→ Work to complete
Whenever a line carries the word "tetragonal", pull it out of the entries.

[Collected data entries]

▼

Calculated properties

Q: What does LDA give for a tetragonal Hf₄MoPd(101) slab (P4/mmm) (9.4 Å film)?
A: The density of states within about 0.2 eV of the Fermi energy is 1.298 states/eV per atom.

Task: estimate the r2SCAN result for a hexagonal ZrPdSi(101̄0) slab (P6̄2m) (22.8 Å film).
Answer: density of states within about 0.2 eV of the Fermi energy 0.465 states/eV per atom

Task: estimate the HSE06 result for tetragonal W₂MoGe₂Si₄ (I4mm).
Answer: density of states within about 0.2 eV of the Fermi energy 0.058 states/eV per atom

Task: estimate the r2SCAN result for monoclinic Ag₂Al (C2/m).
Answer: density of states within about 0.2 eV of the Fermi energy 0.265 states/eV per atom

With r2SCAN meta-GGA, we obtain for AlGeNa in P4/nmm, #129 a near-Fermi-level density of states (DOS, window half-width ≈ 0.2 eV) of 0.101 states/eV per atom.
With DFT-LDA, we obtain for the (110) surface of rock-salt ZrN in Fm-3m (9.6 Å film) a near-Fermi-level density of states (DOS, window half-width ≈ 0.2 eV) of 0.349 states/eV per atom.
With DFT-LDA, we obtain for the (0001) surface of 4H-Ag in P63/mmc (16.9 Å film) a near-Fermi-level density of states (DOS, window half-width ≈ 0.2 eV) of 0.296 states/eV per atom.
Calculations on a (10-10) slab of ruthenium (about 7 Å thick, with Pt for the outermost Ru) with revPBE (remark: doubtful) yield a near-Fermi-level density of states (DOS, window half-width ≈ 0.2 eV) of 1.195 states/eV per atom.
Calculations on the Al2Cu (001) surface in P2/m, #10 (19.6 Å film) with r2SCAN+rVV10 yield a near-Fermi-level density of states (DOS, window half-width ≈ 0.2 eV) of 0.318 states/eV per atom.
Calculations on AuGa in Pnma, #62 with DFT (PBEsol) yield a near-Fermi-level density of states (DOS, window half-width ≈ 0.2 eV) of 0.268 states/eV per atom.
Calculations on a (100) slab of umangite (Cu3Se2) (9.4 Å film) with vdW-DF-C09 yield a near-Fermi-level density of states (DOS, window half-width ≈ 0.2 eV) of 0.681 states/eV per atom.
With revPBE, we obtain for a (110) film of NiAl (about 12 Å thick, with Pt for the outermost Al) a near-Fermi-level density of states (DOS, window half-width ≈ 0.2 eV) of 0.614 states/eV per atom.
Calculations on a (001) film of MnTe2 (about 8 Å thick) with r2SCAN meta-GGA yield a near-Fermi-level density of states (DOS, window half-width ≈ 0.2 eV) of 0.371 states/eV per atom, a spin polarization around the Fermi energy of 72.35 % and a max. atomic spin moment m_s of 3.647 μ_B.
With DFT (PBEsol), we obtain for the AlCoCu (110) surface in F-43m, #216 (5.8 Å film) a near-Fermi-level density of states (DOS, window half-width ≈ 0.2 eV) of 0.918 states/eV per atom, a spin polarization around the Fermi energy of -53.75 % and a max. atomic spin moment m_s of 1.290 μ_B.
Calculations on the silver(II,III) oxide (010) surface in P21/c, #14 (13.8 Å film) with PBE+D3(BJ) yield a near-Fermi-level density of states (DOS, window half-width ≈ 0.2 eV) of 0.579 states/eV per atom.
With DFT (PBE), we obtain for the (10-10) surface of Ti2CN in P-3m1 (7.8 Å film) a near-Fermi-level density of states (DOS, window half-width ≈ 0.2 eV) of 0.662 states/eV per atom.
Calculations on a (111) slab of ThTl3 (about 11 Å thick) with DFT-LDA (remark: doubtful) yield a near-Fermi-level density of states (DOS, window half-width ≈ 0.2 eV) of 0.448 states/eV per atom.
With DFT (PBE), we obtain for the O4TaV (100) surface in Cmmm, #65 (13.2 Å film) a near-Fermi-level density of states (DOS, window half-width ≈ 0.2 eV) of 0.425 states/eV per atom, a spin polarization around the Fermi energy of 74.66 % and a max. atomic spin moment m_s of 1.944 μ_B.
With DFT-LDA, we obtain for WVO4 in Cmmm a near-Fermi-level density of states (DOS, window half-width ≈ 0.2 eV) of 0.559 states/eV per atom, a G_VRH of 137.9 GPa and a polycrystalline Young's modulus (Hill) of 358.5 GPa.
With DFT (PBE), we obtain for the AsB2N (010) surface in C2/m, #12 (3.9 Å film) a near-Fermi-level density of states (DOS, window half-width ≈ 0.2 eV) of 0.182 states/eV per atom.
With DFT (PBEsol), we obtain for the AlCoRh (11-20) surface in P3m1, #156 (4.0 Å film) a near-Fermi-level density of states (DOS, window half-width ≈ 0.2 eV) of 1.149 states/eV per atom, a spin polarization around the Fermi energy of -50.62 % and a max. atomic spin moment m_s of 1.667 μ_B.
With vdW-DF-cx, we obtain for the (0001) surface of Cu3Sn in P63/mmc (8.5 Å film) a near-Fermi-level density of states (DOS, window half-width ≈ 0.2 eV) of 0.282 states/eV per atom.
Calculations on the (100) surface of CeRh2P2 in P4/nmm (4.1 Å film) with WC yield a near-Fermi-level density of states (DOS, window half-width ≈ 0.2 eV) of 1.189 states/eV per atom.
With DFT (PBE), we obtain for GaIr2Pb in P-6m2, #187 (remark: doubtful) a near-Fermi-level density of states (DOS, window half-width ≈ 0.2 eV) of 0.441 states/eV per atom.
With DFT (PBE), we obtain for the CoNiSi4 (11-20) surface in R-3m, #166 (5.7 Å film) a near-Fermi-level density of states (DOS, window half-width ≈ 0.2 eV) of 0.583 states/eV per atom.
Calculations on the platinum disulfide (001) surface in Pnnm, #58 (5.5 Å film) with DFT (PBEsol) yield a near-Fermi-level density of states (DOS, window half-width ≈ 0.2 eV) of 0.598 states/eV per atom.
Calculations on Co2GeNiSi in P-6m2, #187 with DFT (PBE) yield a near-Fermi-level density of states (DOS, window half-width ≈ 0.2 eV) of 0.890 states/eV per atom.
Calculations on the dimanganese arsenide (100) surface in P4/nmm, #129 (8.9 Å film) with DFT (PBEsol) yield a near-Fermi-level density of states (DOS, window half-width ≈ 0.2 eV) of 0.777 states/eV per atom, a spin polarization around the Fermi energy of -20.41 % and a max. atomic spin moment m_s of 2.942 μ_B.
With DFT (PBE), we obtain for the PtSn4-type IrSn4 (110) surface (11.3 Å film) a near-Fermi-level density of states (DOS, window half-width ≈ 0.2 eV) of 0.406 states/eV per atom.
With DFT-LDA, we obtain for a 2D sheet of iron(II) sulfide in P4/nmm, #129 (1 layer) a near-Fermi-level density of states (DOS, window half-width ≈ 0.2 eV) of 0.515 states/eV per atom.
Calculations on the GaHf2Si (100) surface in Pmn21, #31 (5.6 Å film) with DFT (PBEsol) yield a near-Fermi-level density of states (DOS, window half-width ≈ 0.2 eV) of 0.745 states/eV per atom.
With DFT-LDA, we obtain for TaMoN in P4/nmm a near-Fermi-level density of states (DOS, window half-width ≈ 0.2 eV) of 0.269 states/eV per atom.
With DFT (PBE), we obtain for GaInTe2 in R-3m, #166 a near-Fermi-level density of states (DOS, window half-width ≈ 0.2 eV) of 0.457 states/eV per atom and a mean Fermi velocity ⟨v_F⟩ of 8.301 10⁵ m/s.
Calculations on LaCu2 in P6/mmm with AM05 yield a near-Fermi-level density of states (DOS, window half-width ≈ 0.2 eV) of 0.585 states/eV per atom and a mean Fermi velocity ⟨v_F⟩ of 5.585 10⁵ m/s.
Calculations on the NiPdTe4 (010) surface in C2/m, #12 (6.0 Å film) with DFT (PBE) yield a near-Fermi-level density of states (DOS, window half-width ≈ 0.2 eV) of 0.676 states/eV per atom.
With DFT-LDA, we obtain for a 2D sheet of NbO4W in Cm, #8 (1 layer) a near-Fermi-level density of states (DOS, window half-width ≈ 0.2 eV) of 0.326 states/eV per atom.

▲
▼

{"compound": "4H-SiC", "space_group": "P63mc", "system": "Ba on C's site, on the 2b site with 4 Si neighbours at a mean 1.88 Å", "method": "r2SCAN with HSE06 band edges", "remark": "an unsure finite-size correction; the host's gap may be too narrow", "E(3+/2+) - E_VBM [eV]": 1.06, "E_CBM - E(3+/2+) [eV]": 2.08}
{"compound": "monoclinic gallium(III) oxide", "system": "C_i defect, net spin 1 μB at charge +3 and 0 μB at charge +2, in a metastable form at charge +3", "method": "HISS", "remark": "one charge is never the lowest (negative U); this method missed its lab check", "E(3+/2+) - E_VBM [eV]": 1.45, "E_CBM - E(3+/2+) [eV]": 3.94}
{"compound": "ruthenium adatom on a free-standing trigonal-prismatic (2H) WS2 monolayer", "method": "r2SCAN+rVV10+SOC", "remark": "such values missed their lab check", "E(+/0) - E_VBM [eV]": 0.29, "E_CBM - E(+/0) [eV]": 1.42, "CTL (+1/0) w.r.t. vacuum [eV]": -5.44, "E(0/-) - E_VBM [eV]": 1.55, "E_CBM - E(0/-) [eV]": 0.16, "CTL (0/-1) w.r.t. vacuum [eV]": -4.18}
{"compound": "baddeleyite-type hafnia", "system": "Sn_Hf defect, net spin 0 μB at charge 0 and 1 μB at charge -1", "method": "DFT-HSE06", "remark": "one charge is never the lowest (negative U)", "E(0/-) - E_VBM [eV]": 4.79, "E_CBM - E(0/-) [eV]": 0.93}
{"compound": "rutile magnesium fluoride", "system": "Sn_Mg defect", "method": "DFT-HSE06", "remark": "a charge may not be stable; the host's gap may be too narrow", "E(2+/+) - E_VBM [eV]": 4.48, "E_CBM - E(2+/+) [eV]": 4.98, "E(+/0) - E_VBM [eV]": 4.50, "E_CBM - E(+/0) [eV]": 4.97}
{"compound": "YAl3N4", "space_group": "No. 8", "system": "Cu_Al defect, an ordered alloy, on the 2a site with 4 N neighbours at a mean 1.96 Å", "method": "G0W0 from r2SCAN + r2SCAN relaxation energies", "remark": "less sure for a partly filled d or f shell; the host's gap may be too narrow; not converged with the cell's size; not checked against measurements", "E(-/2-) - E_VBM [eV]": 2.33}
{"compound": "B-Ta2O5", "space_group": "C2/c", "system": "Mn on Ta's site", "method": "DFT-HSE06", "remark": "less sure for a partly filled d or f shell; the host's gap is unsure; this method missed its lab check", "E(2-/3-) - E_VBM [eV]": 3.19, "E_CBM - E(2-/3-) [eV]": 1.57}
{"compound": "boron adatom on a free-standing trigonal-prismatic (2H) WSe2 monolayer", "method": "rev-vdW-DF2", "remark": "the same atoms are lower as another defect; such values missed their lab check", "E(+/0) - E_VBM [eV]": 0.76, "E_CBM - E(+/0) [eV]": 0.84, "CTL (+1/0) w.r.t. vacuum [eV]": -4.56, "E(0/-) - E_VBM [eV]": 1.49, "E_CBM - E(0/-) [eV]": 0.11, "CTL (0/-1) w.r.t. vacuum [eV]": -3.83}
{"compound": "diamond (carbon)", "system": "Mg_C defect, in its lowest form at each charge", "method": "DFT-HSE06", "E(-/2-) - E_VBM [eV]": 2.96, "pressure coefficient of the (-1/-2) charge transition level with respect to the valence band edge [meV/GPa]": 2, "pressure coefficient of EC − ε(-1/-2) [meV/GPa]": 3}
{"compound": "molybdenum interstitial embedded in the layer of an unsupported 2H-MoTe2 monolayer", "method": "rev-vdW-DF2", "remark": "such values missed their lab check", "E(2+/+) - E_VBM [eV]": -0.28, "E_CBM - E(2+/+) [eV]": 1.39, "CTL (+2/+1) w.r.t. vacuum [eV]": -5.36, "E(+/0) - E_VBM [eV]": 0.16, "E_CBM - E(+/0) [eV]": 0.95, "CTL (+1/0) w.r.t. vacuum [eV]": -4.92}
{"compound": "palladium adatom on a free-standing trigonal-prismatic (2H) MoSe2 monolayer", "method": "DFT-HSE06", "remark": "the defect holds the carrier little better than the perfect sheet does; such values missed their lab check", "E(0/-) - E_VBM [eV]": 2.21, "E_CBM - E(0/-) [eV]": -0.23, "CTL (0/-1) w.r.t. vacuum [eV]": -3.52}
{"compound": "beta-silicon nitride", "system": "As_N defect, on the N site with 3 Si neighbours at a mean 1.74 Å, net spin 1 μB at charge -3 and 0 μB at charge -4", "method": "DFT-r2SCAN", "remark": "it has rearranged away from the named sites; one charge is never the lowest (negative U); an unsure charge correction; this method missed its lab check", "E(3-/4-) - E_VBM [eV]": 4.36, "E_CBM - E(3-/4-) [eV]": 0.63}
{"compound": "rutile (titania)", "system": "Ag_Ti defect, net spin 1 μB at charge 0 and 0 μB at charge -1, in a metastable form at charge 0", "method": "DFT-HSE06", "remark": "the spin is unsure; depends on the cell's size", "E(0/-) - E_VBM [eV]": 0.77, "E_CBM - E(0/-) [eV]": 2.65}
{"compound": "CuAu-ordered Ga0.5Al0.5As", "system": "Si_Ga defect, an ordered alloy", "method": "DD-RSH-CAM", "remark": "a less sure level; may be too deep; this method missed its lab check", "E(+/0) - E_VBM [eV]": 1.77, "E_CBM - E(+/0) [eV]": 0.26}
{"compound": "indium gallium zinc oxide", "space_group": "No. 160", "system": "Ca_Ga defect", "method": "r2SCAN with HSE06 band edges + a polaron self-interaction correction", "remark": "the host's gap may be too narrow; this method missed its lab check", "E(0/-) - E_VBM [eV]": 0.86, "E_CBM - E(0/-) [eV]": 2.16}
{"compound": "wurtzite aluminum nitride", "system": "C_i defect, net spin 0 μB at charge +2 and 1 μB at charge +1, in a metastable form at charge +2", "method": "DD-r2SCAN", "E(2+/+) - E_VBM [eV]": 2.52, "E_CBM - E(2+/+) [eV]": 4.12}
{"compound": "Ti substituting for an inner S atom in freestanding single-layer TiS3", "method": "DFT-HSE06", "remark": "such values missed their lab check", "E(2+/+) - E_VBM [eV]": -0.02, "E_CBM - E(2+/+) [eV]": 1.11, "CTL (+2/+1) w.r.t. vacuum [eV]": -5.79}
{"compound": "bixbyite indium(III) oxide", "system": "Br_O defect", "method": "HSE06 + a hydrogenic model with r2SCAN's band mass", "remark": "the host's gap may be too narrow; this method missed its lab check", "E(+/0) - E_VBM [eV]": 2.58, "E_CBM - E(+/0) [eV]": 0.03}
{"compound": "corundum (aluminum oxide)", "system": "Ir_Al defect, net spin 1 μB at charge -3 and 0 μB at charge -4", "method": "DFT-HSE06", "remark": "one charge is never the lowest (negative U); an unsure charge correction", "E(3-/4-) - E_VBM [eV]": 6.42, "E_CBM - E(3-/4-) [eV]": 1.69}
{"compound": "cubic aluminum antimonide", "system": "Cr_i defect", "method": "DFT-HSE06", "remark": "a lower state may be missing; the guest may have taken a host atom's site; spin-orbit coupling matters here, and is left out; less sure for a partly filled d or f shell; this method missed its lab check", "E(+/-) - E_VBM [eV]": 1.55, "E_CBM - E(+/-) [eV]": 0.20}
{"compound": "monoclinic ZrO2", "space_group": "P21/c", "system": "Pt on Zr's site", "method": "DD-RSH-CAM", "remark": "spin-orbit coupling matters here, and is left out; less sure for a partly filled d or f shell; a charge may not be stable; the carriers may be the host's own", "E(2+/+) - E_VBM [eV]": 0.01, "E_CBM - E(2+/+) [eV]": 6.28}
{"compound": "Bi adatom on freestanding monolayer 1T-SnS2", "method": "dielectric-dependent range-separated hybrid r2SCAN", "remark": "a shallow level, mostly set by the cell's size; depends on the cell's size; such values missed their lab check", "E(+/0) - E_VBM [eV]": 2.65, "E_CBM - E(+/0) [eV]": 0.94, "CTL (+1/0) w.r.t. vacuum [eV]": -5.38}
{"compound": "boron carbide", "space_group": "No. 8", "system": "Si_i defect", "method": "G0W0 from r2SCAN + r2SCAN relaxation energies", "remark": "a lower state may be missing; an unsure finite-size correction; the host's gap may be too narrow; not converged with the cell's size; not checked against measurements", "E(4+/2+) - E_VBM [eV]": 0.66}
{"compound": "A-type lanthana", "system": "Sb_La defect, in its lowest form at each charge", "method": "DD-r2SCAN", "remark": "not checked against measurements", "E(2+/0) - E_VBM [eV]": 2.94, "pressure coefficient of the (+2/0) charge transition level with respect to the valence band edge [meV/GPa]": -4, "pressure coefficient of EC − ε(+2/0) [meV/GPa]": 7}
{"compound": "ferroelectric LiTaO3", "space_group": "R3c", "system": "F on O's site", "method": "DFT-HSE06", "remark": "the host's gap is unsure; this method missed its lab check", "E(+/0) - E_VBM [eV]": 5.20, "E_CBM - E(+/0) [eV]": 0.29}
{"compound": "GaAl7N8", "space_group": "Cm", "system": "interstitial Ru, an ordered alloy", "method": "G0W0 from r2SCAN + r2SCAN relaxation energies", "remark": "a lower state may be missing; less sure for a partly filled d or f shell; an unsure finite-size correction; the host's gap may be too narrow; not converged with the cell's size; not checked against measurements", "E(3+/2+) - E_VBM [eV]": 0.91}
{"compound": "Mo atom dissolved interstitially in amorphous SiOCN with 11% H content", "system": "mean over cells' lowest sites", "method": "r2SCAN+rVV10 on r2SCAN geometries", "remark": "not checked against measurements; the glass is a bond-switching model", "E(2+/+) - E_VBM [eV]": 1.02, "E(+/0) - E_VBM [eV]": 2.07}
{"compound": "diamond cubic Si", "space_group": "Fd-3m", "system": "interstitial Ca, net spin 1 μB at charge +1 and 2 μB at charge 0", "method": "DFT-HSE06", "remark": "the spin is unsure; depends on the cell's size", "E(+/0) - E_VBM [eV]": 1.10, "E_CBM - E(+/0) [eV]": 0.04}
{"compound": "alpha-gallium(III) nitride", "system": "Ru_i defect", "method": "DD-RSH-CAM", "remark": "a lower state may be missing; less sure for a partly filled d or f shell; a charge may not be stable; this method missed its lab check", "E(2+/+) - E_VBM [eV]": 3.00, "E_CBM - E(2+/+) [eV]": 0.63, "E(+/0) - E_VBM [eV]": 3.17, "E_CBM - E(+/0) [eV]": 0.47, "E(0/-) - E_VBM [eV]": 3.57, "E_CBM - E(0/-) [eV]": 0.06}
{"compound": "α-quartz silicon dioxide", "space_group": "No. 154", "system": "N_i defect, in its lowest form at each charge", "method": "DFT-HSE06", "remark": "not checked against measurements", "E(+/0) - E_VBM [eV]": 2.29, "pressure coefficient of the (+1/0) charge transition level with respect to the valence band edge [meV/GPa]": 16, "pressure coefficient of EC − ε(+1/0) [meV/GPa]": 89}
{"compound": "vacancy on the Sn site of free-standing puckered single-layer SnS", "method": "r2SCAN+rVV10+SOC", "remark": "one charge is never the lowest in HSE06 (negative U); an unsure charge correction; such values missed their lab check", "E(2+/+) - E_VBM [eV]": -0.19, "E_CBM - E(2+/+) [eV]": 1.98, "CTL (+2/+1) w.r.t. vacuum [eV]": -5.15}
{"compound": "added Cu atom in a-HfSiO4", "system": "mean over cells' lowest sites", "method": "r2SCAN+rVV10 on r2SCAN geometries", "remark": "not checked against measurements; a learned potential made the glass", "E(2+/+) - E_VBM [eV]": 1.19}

▲

→ Written response
Q: What does LDA give for a tetragonal Hf₄MoPd(101) slab (P4/mmm) (9.4 Å film)?
Task: estimate the HSE06 result for tetragonal W₂MoGe₂Si₄ (I4mm).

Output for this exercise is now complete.